- How to complete this task: The listing below contains a span that opens with the line containing "At the ML-r2SCAN level, Pd5Au2Te" and closes with the line containing "At the ML-r2SCAN level, K₂UIn₄Sn₂Te₄S₈". Return that span exactly.

- Records provided:
At the ML-r2SCAN+rVV10 level, the HgCdO₂(100)/Li₂Se(110) interface (remark: this method failed a lab check) shows an interface separation energy of 0.82 J/m².
According to ML-r2SCAN with HSE06 band edges, the Sb(Ge) defect in Pb₃GeO₅ (P2₁) (growth conditions giving the lowest defect formation energy) (remark: further charges may be stable) has a formation energy ΔE_f with the Fermi level at the center of the bandgap of 0.67 eV.
At the ML model of the study of a defect (r2SCAN+rVV10, against HSE06's band edges) level, the Sb(Te) defect in ordered MgTe₀.₅Se₀.₅ (R3m) (remark: further charges may be stable) shows a defect formation energy (DFE) with E_F at the center of the band gap, under defect-favoring growth conditions of 1.06 eV.
According to ML-HSE06, AgGeSbSe₃ (Cc) has a high-frequency dielectric constant ε_∞ of 12.7.
At the ML-r2SCAN+rVV10 level, monolayer SnSe2 on Ag(110) shows a rigid work of separation of 1.09 J/m².
At the ML-r2SCAN level, amorphous Si60La27Sr13 oxynitride with 9% N (remark: a learned potential made the glass) shows an energy of formation of -3.04 eV per atom.
According to ML-r2SCAN+rVV10, the (0001) surface of InO (P63/mmc) (from the bulk band edges) has an E_vac − E_VBM of 5.82 eV.
At the ML-r2SCAN+rVV10 level, Cs₂PdSe₁₆ (cesium palladium selenide) (P4̄b2) shows a shear modulus of 9.1 GPa.
According to ML-r2SCAN+rVV10, glassy La–Zr–O (33.5 at.% La, 5.4 at.% Zr and 61.1 at.% O) (remark: a learned potential made the glass) has a Young modulus of 83 GPa.
At the ML-r2SCAN+rVV10 level, glassy Si–Al–B–P–O (18.8 at.% Si, 9.6 at.% Al, 5.3 at.% B, 1.8 at.% P and 64.5 at.% O) (remark: a learned potential made the glass) shows a formation energy E_f of -2.91 eV per atom.
According to ML-r2SCAN+rVV10 with HSE06 band edges, the V(Se) defect in MgGa₄Sb₄Se (R3m) (growth conditions giving the lowest defect formation energy) (remark: further charges may be stable) has a formation energy ΔE_f with the Fermi level at the center of the bandgap of 1.87 eV.
At the ML-r2SCAN+rVV10 level, the (131) surface of MgGa2AgTe2Se (Cmmm) shows a work function of 4.40 eV.
According to ML-r2SCAN, a stack with a mixed oxide of strontium (75%) and cerium (25%) between amorphous SiO₂ and amorphous HfO₂ (remark: a learned potential made the glass; this method failed a lab check; the HfO2 is largely crystalline) has a threshold voltage shift of -0.912 V.
At the ML-r2SCAN level, Pd5Au2Te (I4/mmm) shows a formation energy of -0.15 eV per atom.
At the ML-r2SCAN with HSE06 band edges level, ErSi on InGaP2(110) (remark: this method failed a lab check; 4f levels left out) shows a Schottky barrier to the conduction band of 0.71 eV.
At the ML-r2SCAN level, the Sr-In compound SrIn₂ (P6/mmm) shows an incompressibility of 35.9 GPa.
According to ML-r2SCAN, a Ba₃ClN(213̄0) slab (P6₃/mmc) has a work function of 2.31 eV.
At the ML-r2SCAN level, K₂UIn₄Sn₂Te₄S₈ (P1̄) shows an incompressibility of 19.2 GPa.
At the ML model of the study of adsorption in HSE06+D4 (starting from r2SCAN's structures) level, the (114) surface of Ti5Zn2Al (I4/mmm) shows a ΔE_ads of F (HSE06-D4) of -2.93 eV.
According to ML-r2SCAN, CuInO2 (R-3m) has an estimated energy gap of 0.73 eV.
According to ML-r2SCAN, Sc₃PdC₄ (scandium palladium carbide) (Immm) (remark: without LO-TO splitting) has an ω_max(Γ) of 1150 1/cm.
According to ML-r2SCAN+rVV10, Al(001) on a Zr-terminated CaZrO₃(010) substrate (remark: this method failed a lab check) has a work of interfacial separation per unit area of 1.26 J/m².
According to ML-r2SCAN+rVV10 with HSE06 band edges, the Cd(Al) defect in CdAlAsTe (R3m) (growth conditions giving the lowest defect formation energy) (remark: further charges may be stable) has a formation energy ΔE_f with the Fermi level at the center of the bandgap of 0.05 eV.
At the ML-r2SCAN level, the La-Ga-Au compound La₄Ga₃Au (Pmm2) shows a plasma frequency ω_p of 2.25 eV.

- Task output:
At the ML-r2SCAN level, Pd5Au2Te (I4/mmm) shows a formation energy of -0.15 eV per atom.
At the ML-r2SCAN with HSE06 band edges level, ErSi on InGaP2(110) (remark: this method failed a lab check; 4f levels left out) shows a Schottky barrier to the conduction band of 0.71 eV.
At the ML-r2SCAN level, the Sr-In compound SrIn₂ (P6/mmm) shows an incompressibility of 35.9 GPa.
According to ML-r2SCAN, a Ba₃ClN(213̄0) slab (P6₃/mmc) has a work function of 2.31 eV.
At the ML-r2SCAN level, K₂UIn₄Sn₂Te₄S₈ (P1̄) shows an incompressibility of 19.2 GPa.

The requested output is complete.